Problem details — Gather all lines in the data that hold the string "surface".

Records for the exercise —
Start of Block
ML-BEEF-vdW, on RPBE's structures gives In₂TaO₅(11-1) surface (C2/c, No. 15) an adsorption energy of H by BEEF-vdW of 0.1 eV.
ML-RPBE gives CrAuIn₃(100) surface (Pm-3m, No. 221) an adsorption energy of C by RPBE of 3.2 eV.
End of Block
Start of Block
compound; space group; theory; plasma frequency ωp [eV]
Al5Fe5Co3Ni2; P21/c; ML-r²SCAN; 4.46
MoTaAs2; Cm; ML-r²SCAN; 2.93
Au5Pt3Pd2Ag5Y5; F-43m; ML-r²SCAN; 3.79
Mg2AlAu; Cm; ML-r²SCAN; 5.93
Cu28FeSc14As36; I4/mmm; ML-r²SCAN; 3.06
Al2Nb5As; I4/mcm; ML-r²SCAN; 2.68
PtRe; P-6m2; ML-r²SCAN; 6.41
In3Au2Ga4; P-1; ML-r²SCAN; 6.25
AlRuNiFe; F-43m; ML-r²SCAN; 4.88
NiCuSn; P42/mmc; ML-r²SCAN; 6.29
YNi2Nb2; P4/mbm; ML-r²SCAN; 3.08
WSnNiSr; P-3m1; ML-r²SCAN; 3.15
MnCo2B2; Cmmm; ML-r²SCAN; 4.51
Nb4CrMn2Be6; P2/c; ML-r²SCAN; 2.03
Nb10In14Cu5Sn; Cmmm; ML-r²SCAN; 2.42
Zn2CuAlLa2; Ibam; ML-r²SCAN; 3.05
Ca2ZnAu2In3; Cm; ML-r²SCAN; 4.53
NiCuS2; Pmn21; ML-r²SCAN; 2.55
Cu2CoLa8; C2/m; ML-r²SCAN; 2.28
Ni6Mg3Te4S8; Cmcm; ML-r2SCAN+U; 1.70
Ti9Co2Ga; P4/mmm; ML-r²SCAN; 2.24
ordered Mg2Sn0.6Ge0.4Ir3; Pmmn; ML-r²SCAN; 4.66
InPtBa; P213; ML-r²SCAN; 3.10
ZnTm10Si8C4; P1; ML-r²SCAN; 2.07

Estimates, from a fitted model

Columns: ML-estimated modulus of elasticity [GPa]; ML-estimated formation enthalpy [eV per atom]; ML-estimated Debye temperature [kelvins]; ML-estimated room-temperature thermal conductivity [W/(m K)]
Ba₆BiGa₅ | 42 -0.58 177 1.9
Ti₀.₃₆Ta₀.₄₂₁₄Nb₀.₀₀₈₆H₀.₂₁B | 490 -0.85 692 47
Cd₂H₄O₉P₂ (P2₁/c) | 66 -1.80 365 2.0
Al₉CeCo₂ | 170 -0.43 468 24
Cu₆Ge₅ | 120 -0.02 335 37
End of Block
Start of Block
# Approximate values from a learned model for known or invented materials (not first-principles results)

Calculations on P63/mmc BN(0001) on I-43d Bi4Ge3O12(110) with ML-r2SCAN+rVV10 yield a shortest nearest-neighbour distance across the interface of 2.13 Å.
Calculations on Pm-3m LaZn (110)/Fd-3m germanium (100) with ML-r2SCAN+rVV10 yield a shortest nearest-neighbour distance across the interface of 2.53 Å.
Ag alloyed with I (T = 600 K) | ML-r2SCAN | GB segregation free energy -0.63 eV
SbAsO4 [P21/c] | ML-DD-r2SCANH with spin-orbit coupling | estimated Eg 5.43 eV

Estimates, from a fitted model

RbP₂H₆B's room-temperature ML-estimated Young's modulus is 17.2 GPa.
End of Block
Response —
ML-BEEF-vdW, on RPBE's structures gives In₂TaO₅(11-1) surface (C2/c, No. 15) an adsorption energy of H by BEEF-vdW of 0.1 eV.
ML-RPBE gives CrAuIn₃(100) surface (Pm-3m, No. 221) an adsorption energy of C by RPBE of 3.2 eV.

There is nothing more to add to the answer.